> [WORK TO COMPLETE] Word for word, reproduce the data that follows.

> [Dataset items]
--- START ---

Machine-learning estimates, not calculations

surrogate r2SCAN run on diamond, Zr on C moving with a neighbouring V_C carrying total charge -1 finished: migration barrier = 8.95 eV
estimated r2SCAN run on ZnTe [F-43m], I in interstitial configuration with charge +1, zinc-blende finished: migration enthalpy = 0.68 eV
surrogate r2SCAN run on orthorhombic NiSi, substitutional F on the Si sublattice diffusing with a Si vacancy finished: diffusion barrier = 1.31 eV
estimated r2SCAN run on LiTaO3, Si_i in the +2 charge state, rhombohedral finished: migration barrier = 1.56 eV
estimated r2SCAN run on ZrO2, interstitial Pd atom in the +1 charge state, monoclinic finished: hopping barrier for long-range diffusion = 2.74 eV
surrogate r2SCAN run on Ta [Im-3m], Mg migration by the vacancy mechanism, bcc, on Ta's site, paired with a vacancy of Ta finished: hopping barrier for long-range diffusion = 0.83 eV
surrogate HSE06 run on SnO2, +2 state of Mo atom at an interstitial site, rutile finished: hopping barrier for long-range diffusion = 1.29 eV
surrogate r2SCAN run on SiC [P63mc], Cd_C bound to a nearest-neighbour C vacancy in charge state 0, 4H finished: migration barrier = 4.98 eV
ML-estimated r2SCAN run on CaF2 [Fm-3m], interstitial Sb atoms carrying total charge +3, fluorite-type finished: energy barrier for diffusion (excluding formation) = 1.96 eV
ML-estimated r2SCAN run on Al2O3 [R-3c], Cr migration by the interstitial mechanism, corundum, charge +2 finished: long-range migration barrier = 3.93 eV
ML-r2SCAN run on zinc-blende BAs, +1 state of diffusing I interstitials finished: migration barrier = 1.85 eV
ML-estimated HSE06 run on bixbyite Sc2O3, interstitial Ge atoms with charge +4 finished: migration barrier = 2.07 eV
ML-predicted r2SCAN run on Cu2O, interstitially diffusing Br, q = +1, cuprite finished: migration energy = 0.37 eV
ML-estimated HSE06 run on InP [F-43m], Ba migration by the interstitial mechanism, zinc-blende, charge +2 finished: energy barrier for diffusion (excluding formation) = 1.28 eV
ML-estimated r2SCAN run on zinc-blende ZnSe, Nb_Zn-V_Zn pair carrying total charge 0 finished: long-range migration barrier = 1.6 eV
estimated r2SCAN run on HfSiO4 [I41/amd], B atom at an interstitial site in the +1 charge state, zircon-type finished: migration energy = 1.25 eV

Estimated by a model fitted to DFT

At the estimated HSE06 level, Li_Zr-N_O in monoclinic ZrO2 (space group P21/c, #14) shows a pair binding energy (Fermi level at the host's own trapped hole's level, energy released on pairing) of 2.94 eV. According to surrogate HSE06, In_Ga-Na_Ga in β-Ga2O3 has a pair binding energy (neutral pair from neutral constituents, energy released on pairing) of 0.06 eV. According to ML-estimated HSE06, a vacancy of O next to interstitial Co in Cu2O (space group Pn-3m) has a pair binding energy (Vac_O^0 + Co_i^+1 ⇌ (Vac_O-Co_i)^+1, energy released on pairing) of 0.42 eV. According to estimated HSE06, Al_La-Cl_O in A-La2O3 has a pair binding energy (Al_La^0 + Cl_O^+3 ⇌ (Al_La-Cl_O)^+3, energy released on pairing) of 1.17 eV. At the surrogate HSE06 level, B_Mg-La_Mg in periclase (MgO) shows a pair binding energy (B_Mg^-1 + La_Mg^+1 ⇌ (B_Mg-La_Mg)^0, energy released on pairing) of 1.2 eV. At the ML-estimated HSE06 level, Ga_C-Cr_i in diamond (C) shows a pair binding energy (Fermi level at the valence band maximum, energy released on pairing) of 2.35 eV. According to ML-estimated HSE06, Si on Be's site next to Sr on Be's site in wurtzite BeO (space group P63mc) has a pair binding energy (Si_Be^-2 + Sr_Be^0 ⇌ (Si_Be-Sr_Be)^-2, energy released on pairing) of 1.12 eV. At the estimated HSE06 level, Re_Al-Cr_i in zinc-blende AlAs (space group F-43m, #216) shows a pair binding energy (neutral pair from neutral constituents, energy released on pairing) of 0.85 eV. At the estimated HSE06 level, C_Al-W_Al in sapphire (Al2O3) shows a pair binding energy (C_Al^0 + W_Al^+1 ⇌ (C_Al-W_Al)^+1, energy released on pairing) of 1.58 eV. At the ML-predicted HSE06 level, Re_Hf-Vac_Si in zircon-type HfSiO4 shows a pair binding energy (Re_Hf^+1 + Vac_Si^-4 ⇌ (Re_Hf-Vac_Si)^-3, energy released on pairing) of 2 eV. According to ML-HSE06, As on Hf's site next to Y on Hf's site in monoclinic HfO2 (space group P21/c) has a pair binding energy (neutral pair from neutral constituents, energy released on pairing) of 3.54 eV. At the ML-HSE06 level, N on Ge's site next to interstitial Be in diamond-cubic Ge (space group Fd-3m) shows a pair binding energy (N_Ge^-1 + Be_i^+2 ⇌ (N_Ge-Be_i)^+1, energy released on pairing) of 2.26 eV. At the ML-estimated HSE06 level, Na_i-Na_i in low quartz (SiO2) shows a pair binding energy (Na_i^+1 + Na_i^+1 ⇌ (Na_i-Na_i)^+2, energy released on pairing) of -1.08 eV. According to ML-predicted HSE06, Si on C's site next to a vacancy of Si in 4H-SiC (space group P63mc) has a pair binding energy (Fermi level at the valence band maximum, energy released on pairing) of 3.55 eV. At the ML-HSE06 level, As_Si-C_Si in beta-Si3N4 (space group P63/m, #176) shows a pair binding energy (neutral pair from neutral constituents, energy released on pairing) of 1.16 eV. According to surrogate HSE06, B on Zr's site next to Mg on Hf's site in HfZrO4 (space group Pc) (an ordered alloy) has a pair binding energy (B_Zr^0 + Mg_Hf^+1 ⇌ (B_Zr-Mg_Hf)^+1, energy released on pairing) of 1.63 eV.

--- END ---

> [FINISHED TASK]
Machine-learning estimates, not calculations

surrogate r2SCAN run on diamond, Zr on C moving with a neighbouring V_C carrying total charge -1 finished: migration barrier = 8.95 eV
estimated r2SCAN run on ZnTe [F-43m], I in interstitial configuration with charge +1, zinc-blende finished: migration enthalpy = 0.68 eV
surrogate r2SCAN run on orthorhombic NiSi, substitutional F on the Si sublattice diffusing with a Si vacancy finished: diffusion barrier = 1.31 eV
estimated r2SCAN run on LiTaO3, Si_i in the +2 charge state, rhombohedral finished: migration barrier = 1.56 eV
estimated r2SCAN run on ZrO2, interstitial Pd atom in the +1 charge state, monoclinic finished: hopping barrier for long-range diffusion = 2.74 eV
surrogate r2SCAN run on Ta [Im-3m], Mg migration by the vacancy mechanism, bcc, on Ta's site, paired with a vacancy of Ta finished: hopping barrier for long-range diffusion = 0.83 eV
surrogate HSE06 run on SnO2, +2 state of Mo atom at an interstitial site, rutile finished: hopping barrier for long-range diffusion = 1.29 eV
surrogate r2SCAN run on SiC [P63mc], Cd_C bound to a nearest-neighbour C vacancy in charge state 0, 4H finished: migration barrier = 4.98 eV
ML-estimated r2SCAN run on CaF2 [Fm-3m], interstitial Sb atoms carrying total charge +3, fluorite-type finished: energy barrier for diffusion (excluding formation) = 1.96 eV
ML-estimated r2SCAN run on Al2O3 [R-3c], Cr migration by the interstitial mechanism, corundum, charge +2 finished: long-range migration barrier = 3.93 eV
ML-r2SCAN run on zinc-blende BAs, +1 state of diffusing I interstitials finished: migration barrier = 1.85 eV
ML-estimated HSE06 run on bixbyite Sc2O3, interstitial Ge atoms with charge +4 finished: migration barrier = 2.07 eV
ML-predicted r2SCAN run on Cu2O, interstitially diffusing Br, q = +1, cuprite finished: migration energy = 0.37 eV
ML-estimated HSE06 run on InP [F-43m], Ba migration by the interstitial mechanism, zinc-blende, charge +2 finished: energy barrier for diffusion (excluding formation) = 1.28 eV
ML-estimated r2SCAN run on zinc-blende ZnSe, Nb_Zn-V_Zn pair carrying total charge 0 finished: long-range migration barrier = 1.6 eV
estimated r2SCAN run on HfSiO4 [I41/amd], B atom at an interstitial site in the +1 charge state, zircon-type finished: migration energy = 1.25 eV

Estimated by a model fitted to DFT

At the estimated HSE06 level, Li_Zr-N_O in monoclinic ZrO2 (space group P21/c, #14) shows a pair binding energy (Fermi level at the host's own trapped hole's level, energy released on pairing) of 2.94 eV. According to surrogate HSE06, In_Ga-Na_Ga in β-Ga2O3 has a pair binding energy (neutral pair from neutral constituents, energy released on pairing) of 0.06 eV. According to ML-estimated HSE06, a vacancy of O next to interstitial Co in Cu2O (space group Pn-3m) has a pair binding energy (Vac_O^0 + Co_i^+1 ⇌ (Vac_O-Co_i)^+1, energy released on pairing) of 0.42 eV. According to estimated HSE06, Al_La-Cl_O in A-La2O3 has a pair binding energy (Al_La^0 + Cl_O^+3 ⇌ (Al_La-Cl_O)^+3, energy released on pairing) of 1.17 eV. At the surrogate HSE06 level, B_Mg-La_Mg in periclase (MgO) shows a pair binding energy (B_Mg^-1 + La_Mg^+1 ⇌ (B_Mg-La_Mg)^0, energy released on pairing) of 1.2 eV. At the ML-estimated HSE06 level, Ga_C-Cr_i in diamond (C) shows a pair binding energy (Fermi level at the valence band maximum, energy released on pairing) of 2.35 eV. According to ML-estimated HSE06, Si on Be's site next to Sr on Be's site in wurtzite BeO (space group P63mc) has a pair binding energy (Si_Be^-2 + Sr_Be^0 ⇌ (Si_Be-Sr_Be)^-2, energy released on pairing) of 1.12 eV. At the estimated HSE06 level, Re_Al-Cr_i in zinc-blende AlAs (space group F-43m, #216) shows a pair binding energy (neutral pair from neutral constituents, energy released on pairing) of 0.85 eV. At the estimated HSE06 level, C_Al-W_Al in sapphire (Al2O3) shows a pair binding energy (C_Al^0 + W_Al^+1 ⇌ (C_Al-W_Al)^+1, energy released on pairing) of 1.58 eV. At the ML-predicted HSE06 level, Re_Hf-Vac_Si in zircon-type HfSiO4 shows a pair binding energy (Re_Hf^+1 + Vac_Si^-4 ⇌ (Re_Hf-Vac_Si)^-3, energy released on pairing) of 2 eV. According to ML-HSE06, As on Hf's site next to Y on Hf's site in monoclinic HfO2 (space group P21/c) has a pair binding energy (neutral pair from neutral constituents, energy released on pairing) of 3.54 eV. At the ML-HSE06 level, N on Ge's site next to interstitial Be in diamond-cubic Ge (space group Fd-3m) shows a pair binding energy (N_Ge^-1 + Be_i^+2 ⇌ (N_Ge-Be_i)^+1, energy released on pairing) of 2.26 eV. At the ML-estimated HSE06 level, Na_i-Na_i in low quartz (SiO2) shows a pair binding energy (Na_i^+1 + Na_i^+1 ⇌ (Na_i-Na_i)^+2, energy released on pairing) of -1.08 eV. According to ML-predicted HSE06, Si on C's site next to a vacancy of Si in 4H-SiC (space group P63mc) has a pair binding energy (Fermi level at the valence band maximum, energy released on pairing) of 3.55 eV. At the ML-HSE06 level, As_Si-C_Si in beta-Si3N4 (space group P63/m, #176) shows a pair binding energy (neutral pair from neutral constituents, energy released on pairing) of 1.16 eV. According to surrogate HSE06, B on Zr's site next to Mg on Hf's site in HfZrO4 (space group Pc) (an ordered alloy) has a pair binding energy (B_Zr^0 + Mg_Hf^+1 ⇌ (B_Zr-Mg_Hf)^+1, energy released on pairing) of 1.63 eV.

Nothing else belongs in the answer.